▶ _Exercise_: In the material below, find the line that contains "Hf 7.978 2.11 15.671" and the line that contains "Hf 2.599 3.119 17.682", then write out exactly those two lines and everything between them.

▶ _Supplied entries_:
.....

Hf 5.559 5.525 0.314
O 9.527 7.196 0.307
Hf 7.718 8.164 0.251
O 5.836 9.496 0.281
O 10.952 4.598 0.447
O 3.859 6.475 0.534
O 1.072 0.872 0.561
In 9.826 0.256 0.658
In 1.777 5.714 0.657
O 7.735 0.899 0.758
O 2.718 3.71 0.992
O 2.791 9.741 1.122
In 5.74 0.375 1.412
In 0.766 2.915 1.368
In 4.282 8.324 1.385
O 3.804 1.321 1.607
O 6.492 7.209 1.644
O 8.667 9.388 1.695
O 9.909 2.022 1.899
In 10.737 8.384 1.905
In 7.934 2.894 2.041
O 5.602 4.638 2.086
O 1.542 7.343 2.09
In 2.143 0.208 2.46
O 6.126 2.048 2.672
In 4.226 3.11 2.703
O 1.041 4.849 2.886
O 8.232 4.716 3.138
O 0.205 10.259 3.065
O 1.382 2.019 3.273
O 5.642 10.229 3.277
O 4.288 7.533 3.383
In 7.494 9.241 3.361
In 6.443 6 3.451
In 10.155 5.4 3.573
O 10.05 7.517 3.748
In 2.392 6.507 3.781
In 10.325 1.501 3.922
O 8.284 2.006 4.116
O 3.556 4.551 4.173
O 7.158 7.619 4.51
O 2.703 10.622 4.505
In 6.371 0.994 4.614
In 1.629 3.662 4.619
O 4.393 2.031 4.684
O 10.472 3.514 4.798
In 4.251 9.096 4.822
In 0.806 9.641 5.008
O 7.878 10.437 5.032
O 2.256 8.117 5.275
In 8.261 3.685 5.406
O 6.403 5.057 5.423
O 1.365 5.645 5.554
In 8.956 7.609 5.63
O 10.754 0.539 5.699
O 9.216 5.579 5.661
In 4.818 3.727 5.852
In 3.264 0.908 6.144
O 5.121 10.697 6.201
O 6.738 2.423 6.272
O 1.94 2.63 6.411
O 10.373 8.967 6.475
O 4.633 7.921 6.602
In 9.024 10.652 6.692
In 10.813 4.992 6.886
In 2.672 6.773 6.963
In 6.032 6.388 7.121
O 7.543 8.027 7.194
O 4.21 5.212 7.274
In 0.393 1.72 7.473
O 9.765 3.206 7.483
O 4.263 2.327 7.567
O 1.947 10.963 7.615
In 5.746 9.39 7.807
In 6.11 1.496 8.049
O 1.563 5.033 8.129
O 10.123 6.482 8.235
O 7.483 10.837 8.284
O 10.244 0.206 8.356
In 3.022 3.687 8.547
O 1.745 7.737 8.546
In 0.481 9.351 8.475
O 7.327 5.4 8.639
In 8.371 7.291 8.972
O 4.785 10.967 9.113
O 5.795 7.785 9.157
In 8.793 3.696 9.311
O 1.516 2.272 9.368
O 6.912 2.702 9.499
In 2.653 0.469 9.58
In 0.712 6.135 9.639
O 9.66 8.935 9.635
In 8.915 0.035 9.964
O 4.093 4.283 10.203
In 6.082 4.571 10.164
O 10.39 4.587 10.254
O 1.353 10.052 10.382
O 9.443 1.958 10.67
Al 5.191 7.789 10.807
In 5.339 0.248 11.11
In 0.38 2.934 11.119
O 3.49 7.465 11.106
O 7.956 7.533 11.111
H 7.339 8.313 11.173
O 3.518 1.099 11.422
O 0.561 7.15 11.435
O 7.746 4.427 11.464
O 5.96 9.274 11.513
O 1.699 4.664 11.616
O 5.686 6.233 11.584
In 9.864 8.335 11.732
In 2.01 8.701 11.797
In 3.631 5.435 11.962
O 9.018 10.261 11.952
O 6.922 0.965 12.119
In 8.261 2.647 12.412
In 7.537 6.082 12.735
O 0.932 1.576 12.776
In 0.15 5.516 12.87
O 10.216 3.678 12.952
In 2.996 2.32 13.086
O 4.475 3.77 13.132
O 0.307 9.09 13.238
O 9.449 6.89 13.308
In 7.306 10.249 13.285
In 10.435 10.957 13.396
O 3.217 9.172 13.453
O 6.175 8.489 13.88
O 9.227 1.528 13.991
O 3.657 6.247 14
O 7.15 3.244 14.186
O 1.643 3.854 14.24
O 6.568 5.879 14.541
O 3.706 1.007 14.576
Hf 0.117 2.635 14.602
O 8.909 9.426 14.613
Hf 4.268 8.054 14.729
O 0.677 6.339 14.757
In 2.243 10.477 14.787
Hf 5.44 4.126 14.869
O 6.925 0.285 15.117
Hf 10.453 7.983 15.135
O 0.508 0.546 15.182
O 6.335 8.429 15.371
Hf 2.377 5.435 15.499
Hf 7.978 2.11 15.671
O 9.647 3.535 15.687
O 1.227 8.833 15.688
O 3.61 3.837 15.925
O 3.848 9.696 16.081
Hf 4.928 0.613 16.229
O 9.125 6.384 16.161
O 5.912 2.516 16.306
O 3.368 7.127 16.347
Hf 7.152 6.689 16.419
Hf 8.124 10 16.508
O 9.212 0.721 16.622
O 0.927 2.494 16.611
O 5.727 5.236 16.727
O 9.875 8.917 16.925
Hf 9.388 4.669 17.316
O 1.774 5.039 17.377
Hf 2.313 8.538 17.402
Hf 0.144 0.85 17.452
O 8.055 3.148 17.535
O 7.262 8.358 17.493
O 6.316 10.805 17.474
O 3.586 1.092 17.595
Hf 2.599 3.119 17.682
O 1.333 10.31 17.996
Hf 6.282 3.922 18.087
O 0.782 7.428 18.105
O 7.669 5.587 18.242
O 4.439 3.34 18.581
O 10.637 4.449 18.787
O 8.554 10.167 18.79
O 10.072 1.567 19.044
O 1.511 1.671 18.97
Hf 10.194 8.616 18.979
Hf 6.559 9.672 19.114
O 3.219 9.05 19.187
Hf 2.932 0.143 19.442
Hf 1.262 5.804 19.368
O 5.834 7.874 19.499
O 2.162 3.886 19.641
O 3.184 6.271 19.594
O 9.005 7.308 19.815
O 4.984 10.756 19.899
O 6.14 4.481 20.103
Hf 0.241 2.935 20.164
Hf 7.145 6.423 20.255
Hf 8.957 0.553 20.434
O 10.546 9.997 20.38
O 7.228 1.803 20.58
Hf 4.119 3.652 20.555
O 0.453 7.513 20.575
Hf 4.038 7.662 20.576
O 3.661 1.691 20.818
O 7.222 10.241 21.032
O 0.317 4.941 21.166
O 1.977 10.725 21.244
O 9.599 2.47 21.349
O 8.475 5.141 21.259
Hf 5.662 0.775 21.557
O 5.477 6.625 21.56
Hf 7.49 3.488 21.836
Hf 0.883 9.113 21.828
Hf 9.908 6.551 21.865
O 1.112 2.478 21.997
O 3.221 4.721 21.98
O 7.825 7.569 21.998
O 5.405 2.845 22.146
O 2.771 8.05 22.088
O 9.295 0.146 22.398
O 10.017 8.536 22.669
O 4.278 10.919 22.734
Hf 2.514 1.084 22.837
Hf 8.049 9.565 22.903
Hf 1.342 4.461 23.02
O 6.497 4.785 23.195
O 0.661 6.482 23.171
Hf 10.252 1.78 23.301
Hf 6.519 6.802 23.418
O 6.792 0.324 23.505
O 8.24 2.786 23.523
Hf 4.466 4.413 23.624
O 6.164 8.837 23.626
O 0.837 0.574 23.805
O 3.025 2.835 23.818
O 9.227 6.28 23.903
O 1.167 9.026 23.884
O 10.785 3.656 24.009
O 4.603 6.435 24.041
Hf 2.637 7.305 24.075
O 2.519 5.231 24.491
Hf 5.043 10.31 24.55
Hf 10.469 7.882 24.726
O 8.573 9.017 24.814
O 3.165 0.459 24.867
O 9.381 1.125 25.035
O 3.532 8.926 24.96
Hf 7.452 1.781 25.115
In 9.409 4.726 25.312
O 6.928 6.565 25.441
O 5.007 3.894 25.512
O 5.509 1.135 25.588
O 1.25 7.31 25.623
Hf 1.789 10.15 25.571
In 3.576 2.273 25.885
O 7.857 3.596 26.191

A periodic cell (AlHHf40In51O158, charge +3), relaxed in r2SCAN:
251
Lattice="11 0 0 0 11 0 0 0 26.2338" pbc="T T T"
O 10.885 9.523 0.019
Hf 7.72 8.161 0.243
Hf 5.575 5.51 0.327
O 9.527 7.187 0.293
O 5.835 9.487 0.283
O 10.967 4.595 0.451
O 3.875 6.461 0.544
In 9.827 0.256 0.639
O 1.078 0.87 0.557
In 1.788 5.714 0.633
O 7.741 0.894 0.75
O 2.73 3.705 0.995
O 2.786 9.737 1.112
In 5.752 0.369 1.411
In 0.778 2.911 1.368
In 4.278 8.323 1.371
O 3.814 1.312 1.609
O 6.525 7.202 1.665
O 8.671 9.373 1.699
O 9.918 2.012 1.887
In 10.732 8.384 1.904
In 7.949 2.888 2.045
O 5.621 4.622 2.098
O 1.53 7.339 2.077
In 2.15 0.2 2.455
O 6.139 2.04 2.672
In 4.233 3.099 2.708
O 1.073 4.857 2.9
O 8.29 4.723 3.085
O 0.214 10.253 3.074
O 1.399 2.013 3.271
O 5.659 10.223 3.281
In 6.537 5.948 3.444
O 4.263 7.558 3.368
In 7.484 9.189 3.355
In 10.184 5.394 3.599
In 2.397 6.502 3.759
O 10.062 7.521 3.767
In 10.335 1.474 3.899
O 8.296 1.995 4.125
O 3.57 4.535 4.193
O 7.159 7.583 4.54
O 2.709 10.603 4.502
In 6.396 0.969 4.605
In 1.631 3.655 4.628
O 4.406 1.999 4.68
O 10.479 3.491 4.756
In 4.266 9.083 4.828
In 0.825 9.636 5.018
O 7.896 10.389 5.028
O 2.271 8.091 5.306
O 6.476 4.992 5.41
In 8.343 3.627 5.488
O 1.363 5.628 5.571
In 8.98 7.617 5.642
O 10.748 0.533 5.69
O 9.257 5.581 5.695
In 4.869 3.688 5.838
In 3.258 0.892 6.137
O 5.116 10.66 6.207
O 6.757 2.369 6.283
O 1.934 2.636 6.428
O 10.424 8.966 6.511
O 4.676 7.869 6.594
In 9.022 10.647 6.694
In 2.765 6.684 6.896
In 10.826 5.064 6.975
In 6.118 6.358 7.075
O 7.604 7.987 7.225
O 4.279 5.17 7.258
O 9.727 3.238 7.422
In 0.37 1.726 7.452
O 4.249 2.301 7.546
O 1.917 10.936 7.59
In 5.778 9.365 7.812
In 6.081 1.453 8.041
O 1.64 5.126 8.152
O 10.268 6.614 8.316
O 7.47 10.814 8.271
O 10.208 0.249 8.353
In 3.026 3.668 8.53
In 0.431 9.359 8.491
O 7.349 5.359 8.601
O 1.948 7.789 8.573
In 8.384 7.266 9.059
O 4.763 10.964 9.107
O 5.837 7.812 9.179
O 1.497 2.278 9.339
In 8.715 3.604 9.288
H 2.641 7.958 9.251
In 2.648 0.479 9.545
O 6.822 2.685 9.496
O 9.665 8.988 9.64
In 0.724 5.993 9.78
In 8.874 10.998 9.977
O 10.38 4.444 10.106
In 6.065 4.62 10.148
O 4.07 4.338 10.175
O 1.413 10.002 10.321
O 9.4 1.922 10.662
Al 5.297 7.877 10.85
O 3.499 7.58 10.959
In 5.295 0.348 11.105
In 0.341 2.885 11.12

.....

▶ _Task response_:
Hf 7.978 2.11 15.671
O 9.647 3.535 15.687
O 1.227 8.833 15.688
O 3.61 3.837 15.925
O 3.848 9.696 16.081
Hf 4.928 0.613 16.229
O 9.125 6.384 16.161
O 5.912 2.516 16.306
O 3.368 7.127 16.347
Hf 7.152 6.689 16.419
Hf 8.124 10 16.508
O 9.212 0.721 16.622
O 0.927 2.494 16.611
O 5.727 5.236 16.727
O 9.875 8.917 16.925
Hf 9.388 4.669 17.316
O 1.774 5.039 17.377
Hf 2.313 8.538 17.402
Hf 0.144 0.85 17.452
O 8.055 3.148 17.535
O 7.262 8.358 17.493
O 6.316 10.805 17.474
O 3.586 1.092 17.595
Hf 2.599 3.119 17.682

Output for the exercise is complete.